**About this exercise:** Among the entries below, which lines include the string "frequency"? Show each one.

**** Supplied records

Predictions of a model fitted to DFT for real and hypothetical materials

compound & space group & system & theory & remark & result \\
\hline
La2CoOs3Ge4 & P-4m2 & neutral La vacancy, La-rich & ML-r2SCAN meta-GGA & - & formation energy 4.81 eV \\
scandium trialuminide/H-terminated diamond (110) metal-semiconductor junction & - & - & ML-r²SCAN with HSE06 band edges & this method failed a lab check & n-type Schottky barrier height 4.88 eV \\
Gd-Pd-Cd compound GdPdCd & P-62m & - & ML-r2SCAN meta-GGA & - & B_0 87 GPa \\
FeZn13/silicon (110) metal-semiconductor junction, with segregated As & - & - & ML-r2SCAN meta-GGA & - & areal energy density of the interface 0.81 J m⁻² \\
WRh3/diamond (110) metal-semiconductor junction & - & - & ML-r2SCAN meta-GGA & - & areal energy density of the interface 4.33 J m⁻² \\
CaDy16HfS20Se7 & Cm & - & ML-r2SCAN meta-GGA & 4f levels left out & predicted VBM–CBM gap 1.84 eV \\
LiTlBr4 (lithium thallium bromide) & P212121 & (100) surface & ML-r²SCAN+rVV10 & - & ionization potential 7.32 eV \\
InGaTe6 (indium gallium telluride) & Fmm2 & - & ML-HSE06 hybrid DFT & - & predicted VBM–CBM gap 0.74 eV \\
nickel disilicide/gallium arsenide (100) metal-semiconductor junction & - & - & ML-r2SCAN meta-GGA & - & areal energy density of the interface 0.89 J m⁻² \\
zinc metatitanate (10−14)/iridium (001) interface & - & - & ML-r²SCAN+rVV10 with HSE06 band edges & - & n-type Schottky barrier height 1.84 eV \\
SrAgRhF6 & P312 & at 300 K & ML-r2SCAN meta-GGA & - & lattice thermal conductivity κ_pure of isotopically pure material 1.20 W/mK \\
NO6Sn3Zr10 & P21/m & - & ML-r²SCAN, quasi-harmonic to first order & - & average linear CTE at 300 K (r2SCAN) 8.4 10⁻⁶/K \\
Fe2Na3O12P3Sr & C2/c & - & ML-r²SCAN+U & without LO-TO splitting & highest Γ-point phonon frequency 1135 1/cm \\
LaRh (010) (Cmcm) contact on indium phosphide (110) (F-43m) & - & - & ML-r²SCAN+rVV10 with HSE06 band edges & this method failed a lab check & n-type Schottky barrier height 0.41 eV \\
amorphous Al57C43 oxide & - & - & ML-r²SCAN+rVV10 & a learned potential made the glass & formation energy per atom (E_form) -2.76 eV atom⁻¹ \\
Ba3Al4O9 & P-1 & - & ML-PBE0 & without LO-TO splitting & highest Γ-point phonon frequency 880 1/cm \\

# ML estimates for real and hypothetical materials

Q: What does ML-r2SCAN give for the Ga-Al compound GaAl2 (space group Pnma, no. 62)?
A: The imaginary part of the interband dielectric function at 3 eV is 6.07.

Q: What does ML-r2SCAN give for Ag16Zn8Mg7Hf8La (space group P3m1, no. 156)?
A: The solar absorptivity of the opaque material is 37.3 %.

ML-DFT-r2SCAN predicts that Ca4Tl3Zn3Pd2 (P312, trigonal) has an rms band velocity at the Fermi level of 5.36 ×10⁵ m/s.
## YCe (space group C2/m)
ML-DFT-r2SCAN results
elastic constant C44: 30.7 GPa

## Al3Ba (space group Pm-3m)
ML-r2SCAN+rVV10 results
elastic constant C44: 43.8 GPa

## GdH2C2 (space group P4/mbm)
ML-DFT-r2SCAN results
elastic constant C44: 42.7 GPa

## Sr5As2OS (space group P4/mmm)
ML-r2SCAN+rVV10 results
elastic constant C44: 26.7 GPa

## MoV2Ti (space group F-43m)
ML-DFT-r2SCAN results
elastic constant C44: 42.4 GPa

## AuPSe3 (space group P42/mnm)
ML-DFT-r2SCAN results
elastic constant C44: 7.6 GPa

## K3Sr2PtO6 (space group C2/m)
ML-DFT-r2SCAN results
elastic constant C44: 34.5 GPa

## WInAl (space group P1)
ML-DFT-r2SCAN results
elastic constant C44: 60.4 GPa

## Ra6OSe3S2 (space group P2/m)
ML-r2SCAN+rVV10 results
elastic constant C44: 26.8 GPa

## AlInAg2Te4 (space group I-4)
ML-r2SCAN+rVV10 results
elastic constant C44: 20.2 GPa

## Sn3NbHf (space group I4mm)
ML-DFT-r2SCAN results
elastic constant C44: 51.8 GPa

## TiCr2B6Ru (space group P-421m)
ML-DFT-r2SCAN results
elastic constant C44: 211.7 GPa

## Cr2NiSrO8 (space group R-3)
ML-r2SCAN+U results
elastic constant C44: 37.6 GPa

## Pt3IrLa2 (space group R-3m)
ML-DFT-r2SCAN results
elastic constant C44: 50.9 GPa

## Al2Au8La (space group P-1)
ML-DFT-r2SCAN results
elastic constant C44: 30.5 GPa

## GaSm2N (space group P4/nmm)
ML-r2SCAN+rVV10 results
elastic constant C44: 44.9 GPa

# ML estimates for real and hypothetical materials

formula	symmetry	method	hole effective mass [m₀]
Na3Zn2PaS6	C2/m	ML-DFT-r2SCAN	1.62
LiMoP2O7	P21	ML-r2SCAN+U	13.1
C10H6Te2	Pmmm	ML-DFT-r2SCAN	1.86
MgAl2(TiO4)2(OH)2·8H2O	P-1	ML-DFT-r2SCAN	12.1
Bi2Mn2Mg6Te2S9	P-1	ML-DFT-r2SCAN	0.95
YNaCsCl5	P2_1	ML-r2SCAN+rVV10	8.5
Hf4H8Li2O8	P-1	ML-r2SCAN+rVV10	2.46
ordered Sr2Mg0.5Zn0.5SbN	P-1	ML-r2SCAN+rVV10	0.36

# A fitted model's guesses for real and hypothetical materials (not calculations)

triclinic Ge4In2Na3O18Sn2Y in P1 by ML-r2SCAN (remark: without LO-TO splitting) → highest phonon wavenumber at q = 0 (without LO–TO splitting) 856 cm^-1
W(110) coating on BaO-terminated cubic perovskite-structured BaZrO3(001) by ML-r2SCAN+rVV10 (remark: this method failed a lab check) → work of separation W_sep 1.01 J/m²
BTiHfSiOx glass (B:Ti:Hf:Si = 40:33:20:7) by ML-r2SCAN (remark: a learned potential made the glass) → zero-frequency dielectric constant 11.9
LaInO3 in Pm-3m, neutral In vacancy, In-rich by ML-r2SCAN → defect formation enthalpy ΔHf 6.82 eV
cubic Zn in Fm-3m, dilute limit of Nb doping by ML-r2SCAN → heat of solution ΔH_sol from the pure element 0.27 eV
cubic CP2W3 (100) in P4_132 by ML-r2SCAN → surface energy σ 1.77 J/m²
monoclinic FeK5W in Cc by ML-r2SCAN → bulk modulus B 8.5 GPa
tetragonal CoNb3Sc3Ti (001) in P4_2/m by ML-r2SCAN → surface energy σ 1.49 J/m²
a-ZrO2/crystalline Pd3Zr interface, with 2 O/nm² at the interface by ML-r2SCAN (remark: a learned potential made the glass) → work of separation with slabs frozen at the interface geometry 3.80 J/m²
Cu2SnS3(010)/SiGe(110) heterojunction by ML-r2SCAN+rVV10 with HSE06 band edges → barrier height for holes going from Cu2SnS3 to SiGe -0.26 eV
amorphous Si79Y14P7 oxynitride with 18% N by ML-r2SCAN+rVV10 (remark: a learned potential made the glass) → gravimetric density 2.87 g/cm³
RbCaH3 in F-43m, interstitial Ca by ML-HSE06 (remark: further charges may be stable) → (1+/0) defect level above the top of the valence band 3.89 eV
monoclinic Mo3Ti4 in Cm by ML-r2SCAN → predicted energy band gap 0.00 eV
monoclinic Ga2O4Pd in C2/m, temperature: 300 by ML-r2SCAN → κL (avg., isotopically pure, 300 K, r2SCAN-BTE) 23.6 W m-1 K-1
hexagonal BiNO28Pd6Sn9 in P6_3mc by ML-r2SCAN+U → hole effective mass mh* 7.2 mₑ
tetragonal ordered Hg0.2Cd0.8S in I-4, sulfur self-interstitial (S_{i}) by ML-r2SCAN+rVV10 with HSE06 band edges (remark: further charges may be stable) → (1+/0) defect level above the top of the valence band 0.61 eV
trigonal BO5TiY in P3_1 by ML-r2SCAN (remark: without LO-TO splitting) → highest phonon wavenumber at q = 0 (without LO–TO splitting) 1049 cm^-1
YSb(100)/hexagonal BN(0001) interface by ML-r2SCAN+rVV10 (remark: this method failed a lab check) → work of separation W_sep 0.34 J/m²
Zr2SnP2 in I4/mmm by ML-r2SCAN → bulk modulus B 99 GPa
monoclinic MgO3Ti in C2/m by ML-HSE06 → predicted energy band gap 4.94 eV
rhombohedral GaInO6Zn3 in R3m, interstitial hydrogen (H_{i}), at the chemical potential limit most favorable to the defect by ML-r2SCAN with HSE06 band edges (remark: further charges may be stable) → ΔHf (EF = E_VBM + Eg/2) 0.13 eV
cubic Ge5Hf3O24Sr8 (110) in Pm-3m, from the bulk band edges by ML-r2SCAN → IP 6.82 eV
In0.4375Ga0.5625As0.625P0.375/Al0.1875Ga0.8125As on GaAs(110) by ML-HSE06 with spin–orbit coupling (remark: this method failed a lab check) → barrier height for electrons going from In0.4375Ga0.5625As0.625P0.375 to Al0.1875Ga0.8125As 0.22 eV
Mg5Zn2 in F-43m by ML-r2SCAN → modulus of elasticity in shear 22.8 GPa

********
**** Supplied records

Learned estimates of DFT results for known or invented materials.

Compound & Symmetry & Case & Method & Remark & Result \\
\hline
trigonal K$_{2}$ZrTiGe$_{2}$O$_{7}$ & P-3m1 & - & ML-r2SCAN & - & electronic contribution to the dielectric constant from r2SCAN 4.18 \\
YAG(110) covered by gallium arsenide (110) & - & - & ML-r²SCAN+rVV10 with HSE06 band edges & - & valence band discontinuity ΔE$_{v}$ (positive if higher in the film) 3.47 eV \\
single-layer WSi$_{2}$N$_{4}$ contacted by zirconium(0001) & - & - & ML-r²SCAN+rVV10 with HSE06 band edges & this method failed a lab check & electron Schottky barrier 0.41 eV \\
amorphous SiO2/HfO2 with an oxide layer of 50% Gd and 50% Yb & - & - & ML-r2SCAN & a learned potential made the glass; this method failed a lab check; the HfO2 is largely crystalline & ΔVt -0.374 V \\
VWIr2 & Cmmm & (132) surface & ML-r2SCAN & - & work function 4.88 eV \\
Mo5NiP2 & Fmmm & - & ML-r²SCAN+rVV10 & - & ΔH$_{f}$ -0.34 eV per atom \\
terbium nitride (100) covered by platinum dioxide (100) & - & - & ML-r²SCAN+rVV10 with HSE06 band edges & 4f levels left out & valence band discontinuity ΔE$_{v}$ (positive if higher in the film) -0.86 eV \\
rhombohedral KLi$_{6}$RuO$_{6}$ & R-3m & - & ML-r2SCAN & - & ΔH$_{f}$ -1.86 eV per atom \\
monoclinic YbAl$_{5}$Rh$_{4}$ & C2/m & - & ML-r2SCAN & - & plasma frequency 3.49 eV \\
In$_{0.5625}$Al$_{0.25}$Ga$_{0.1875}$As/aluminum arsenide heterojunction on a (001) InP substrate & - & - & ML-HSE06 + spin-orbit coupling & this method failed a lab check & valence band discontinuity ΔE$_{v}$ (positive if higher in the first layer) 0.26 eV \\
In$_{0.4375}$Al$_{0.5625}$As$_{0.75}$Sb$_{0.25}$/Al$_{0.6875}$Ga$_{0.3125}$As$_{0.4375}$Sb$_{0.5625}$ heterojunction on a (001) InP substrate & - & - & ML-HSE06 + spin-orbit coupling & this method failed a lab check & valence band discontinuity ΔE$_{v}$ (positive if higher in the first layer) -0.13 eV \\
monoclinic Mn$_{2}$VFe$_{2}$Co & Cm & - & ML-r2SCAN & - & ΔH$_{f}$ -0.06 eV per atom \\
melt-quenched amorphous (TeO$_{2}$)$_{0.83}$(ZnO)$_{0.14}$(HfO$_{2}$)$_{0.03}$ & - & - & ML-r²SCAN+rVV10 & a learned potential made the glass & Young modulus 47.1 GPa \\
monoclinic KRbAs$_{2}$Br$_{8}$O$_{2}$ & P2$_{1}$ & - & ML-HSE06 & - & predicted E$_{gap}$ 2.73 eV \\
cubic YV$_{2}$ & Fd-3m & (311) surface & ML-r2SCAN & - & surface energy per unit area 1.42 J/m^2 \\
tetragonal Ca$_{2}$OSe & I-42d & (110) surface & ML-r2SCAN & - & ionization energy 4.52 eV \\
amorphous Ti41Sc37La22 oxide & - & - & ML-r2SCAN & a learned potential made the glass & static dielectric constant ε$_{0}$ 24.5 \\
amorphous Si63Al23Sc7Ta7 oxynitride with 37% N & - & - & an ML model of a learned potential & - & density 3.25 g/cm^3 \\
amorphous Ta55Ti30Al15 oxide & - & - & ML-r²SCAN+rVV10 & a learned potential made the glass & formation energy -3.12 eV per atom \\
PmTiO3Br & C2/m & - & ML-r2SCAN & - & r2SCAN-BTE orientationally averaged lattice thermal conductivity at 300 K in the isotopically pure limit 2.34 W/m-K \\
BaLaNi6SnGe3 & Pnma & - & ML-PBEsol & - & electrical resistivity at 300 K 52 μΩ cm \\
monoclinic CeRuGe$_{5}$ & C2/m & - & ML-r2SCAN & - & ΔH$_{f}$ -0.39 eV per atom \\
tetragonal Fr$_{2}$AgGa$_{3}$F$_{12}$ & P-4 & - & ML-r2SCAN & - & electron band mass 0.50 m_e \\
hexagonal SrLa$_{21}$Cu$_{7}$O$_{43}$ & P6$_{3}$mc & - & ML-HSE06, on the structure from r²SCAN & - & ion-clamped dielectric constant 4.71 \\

********

**Solution to this task:**
Fe2Na3O12P3Sr & C2/c & - & ML-r²SCAN+U & without LO-TO splitting & highest Γ-point phonon frequency 1135 1/cm \\
Ba3Al4O9 & P-1 & - & ML-PBE0 & without LO-TO splitting & highest Γ-point phonon frequency 880 1/cm \\
BTiHfSiOx glass (B:Ti:Hf:Si = 40:33:20:7) by ML-r2SCAN (remark: a learned potential made the glass) → zero-frequency dielectric constant 11.9
monoclinic YbAl$_{5}$Rh$_{4}$ & C2/m & - & ML-r2SCAN & - & plasma frequency 3.49 eV \\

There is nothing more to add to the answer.